▶ **Task requirements**: In the entries below, how many lines contain "gallium"? Answer with the number and nothing else.

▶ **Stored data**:
************

DFT results

Q: What does r2SCAN meta-GGA give for a Zn atom (neighbours O at 1.85, 1.85 and 2.13 Å; nearest metal In at 3.23 Å; 1.99 Å from the defect) at an O vacancy (charge +2; the missing O was bonded to 2 In and 1 Zn; nearest metals Zn at 2.0 Å, In at 2.0 Å, In at 2.6 Å, Ga at 3.1 Å and Ga at 3.2 Å) in amorphous InGaZnO4 (cooled at 270 K/ps) (remark: not checked against measurements; a learned potential made the glass; without the cell's charged background, about 0.2 eV higher per unit of positive charge; with the core hole its sign may differ)?
A: The initial-state Zn 1s binding-energy shift (relative to its element's mean in the defect-free film) is 0.85 eV and the initial-state Zn 1s binding-energy shift (relative to the same atom without the defect) is 1.59 eV.

Task: estimate the r2SCAN meta-GGA result for a Zn atom (bonded to 4 O; 3.41 Å from the defect) at an O vacancy (charge +2; the missing O was bonded to 1 In and 2 Zn; nearest metals In at 2.1 Å, Zn at 2.3 Å, Zn at 3.0 Å, Ga at 3.3 Å and Zn at 3.4 Å) in amorphous In-Ga-Zn oxide (In:Ga:Zn = 1:3:6) (remark: not checked against measurements; a learned potential made the glass; without the cell's charged background, about 0.2 eV higher per unit of positive charge; with the core hole its sign may differ).
Answer: initial-state Zn 1s binding-energy shift (relative to its element's mean in the defect-free film) -0.04 eV and initial-state Zn 1s binding-energy shift (relative to the same atom without the defect) 0.17 eV

Q: What does r2SCAN meta-GGA give for a Zn atom (bonded to 4 O; 2.46 Å from the defect) at interstitial H (charge -1; as a hydroxyl; nearest metals Zn at 2.3 Å, Zn at 2.4 Å, Zn at 2.5 Å, In at 2.5 Å and Zn at 2.7 Å) in non-crystalline In–Ga–Zn oxide with [In]:[Ga]:[Zn] = 2:1:3 (remark: not checked against measurements; a learned potential made the glass; it may ionize in a larger cell; metals trap two of the electrons, and in HSE06 such forms are almost never as stable as charge +1; includes a lasting rearrangement of the glass; without the cell's charged background, about 0.2 eV higher per unit of positive charge; with the core hole its sign may differ)?
A: The initial-state Zn 1s binding-energy shift (relative to its element's mean in the defect-free film) is 0.30 eV and the initial-state Zn 1s binding-energy shift (relative to the same atom without the defect) is 0.34 eV.

Q: What does r2SCAN meta-GGA give for a Zn atom (bonded to 4 O; 3.85 Å from the defect) at interstitial H (charge -1; as H on metal; nearest metals In at 1.8 Å, In at 2.1 Å, Zn at 2.3 Å, In at 3.2 Å and In at 3.3 Å) in amorphous In-Ga-Zn oxide (In:Ga:Zn = 5:1:3) (remark: not checked against measurements; a learned potential made the glass; usually not the lowest form at this charge; includes a lasting rearrangement of the glass; without the cell's charged background, about 0.2 eV higher per unit of positive charge; with the core hole its sign may differ)?
A: The initial-state Zn 1s binding-energy shift (relative to its element's mean in the defect-free film) is 0.58 eV and the initial-state Zn 1s binding-energy shift (relative to the same atom without the defect) is -0.01 eV.

Task: estimate the r2SCAN meta-GGA result for a Zn atom (bonded to 4 O; 2.24 Å from the defect) at interstitial H (charge +1; as a hydroxyl; nearest metals Zn at 2.2 Å, Ga at 2.5 Å, Ga at 2.8 Å, Zn at 2.8 Å and In at 3.0 Å) in non-crystalline In–Ga–Zn oxide with [In]:[Ga]:[Zn] = 3:1:2 (remark: not checked against measurements; a learned potential made the glass; without the cell's charged background, about 0.2 eV higher per unit of positive charge; with the core hole its sign may differ).
Answer: initial-state Zn 1s binding-energy shift (relative to its element's mean in the defect-free film) 0.23 eV and initial-state Zn 1s binding-energy shift (relative to the same atom without the defect) 0.08 eV

Q: What does r2SCAN meta-GGA give for a Zn atom (bonded to 4 O; 3.97 Å from the defect) at an O vacancy holding one H (charge -1; as H on metal; the missing O was bonded to 2 In and 2 Zn; nearest metals Zn at 1.8 Å, In at 2.0 Å, Zn at 2.3 Å, In at 2.7 Å and In at 3.7 Å) in amorphous In-Ga-Zn oxide (In:Ga:Zn = 5:1:6) (remark: not checked against measurements; a learned potential made the glass; it may ionize in a larger cell; metals trap two of the electrons, and in HSE06 such forms are almost never as stable as charge +1; without the cell's charged background, about 0.2 eV higher per unit of positive charge; with the core hole its sign may differ)?
A: The initial-state Zn 1s binding-energy shift (relative to its element's mean in the defect-free film) is -0.02 eV and the initial-state Zn 1s binding-energy shift (relative to the same atom without the defect) is -0.23 eV.

Task: estimate the r2SCAN meta-GGA result for a Zn atom (bonded to 5 O; to 4 O without the defect; 3.49 Å from the defect) at an O vacancy holding two H (charge 0; as two H on metals; the missing O was bonded to 4 Zn; nearest metals Zn at 1.9 Å, Zn at 2.0 Å, Zn at 2.1 Å, Zn at 2.1 Å and Zn at 3.7 Å) in non-crystalline In–Ga–Zn oxide with [In]:[Ga]:[Zn] = 1:1:4 (remark: not checked against measurements; a learned potential made the glass; includes a lasting rearrangement of the glass; with the core hole its sign may differ).
Answer: initial-state Zn 1s binding-energy shift (relative to its element's mean in the defect-free film) -0.06 eV and initial-state Zn 1s binding-energy shift (relative to the same atom without the defect) -0.37 eV

Q: What does r2SCAN meta-GGA give for a Zn atom (bonded to 4 O; 3.40 Å from the defect) (the lower in shift of 2 such) at an O vacancy (charge 0; the missing O was bonded to 1 In and 3 Zn; nearest metals Zn at 1.6 Å, Zn at 1.8 Å, In at 1.9 Å, Zn at 3.1 Å and Zn at 3.2 Å) in amorphous indium-zinc oxide (1:3 In:Zn) (remark: not checked against measurements; a learned potential made the glass; it may ionize in a larger cell; with the core hole its sign may differ)?
A: The initial-state Zn 1s binding-energy shift (relative to its element's mean in the defect-free film) is -0.10 eV and the initial-state Zn 1s binding-energy shift (relative to the same atom without the defect) is -0.05 eV.

Q: What does r2SCAN meta-GGA give for a Zn atom (bonded to 4 O; 2.63 Å from the defect) at interstitial H (charge -1; as a hydroxyl; nearest metals Ga at 2.3 Å, Ga at 2.4 Å, Zn at 2.6 Å, Zn at 2.6 Å and Zn at 2.6 Å) in non-crystalline In–Ga–Zn oxide with [In]:[Ga]:[Zn] = 2:1:1 (remark: not checked against measurements; a learned potential made the glass; it may ionize in a larger cell; metals trap two of the electrons, and in HSE06 such forms are almost never as stable as charge +1; without the cell's charged background, about 0.2 eV higher per unit of positive charge; with the core hole its sign may differ)?
A: The initial-state Zn 1s binding-energy shift (relative to its element's mean in the defect-free film) is 0.00 eV and the initial-state Zn 1s binding-energy shift (relative to the same atom without the defect) is 0.30 eV.

Q: What does r2SCAN meta-GGA give for a Zn atom (bonded to 3 O; to 4 O without the defect; 1.65 Å from the defect) at an O vacancy (charge 0; the missing O was bonded to 1 Ga and 2 Zn; nearest metals Ga at 1.5 Å, Zn at 1.6 Å, Zn at 1.7 Å, Zn at 3.2 Å and Ga at 3.3 Å) in non-crystalline In–Ga–Zn oxide with [In]:[Ga]:[Zn] = 1:1:2 (remark: not checked against measurements; a learned potential made the glass; with the core hole its sign may differ)?
A: The initial-state Zn 1s binding-energy shift (relative to its element's mean in the defect-free film) is 0.70 eV and the initial-state Zn 1s binding-energy shift (relative to the same atom without the defect) is 0.93 eV.

Task: estimate the r2SCAN meta-GGA result for a Zn atom (bonded to 4 O; 2.62 Å from the defect) at interstitial H (charge -1; as H on metal; nearest metals Zn at 1.7 Å, Zn at 1.7 Å, Zn at 2.6 Å, Ga at 2.6 Å and Zn at 3.4 Å) in amorphous gallium-zinc oxide (1:2 Ga:Zn) (remark: not checked against measurements; a learned potential made the glass; usually not the lowest form at this charge; without the cell's charged background, about 0.2 eV higher per unit of positive charge; with the core hole its sign may differ).
Answer: initial-state Zn 1s binding-energy shift (relative to its element's mean in the defect-free film) 0.19 eV and initial-state Zn 1s binding-energy shift (relative to the same atom without the defect) 0.13 eV

Task: estimate the r2SCAN meta-GGA result for a Zn atom (bonded to 4 O; 3.26 Å from the defect) at an O vacancy (charge 0; the missing O was bonded to 3 In; nearest metals In at 1.7 Å, In at 2.0 Å, In at 2.6 Å, Zn at 3.3 Å and In at 3.6 Å) in non-crystalline In–Ga–Zn oxide with [In]:[Ga]:[Zn] = 3:1:1 (remark: not checked against measurements; a learned potential made the glass; with the core hole its sign may differ).
Answer: initial-state Zn 1s binding-energy shift (relative to its element's mean in the defect-free film) -0.21 eV and initial-state Zn 1s binding-energy shift (relative to the same atom without the defect) -0.04 eV

Q: What does r2SCAN meta-GGA give for a Zn atom (bonded to 3 O; to 4 O without the defect; 1.63 Å from the defect) at an O vacancy holding one H (charge -1; as H on metal; the missing O was bonded to 4 Zn; nearest metals Zn at 1.4 Å, Zn at 1.6 Å, Zn at 1.8 Å, Zn at 2.2 Å and Zn at 3.6 Å) in amorphous gallium-zinc oxide (1:5 Ga:Zn) (remark: not checked against measurements; a learned potential made the glass; metals trap two of the electrons, and in HSE06 such forms are almost never as stable as charge +1; without the cell's charged background, about 0.2 eV higher per unit of positive charge; with the core hole its sign may differ)?
A: The initial-state Zn 1s binding-energy shift (relative to its element's mean in the defect-free film) is 0.78 eV and the initial-state Zn 1s binding-energy shift (relative to the same atom without the defect) is 0.67 eV.

Task: estimate the r2SCAN meta-GGA result for a Zn atom (bonded to 4 O; 2.52 Å from the defect) at interstitial H (charge +1; as a hydroxyl; nearest metals Zn at 2.5 Å, Zn at 2.5 Å, Zn at 2.5 Å, Zn at 2.6 Å and Zn at 2.7 Å) in amorphous indium-zinc oxide (1:5 In:Zn) (remark: not checked against measurements; a learned potential made the glass; without the cell's charged background, about 0.2 eV higher per unit of positive charge; with the core hole its sign may differ).
Answer: initial-state Zn 1s binding-energy shift (relative to its element's mean in the defect-free film) 0.24 eV and initial-state Zn 1s binding-energy shift (relative to the same atom without the defect) 0.17 eV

************

▶ **Task result**: 2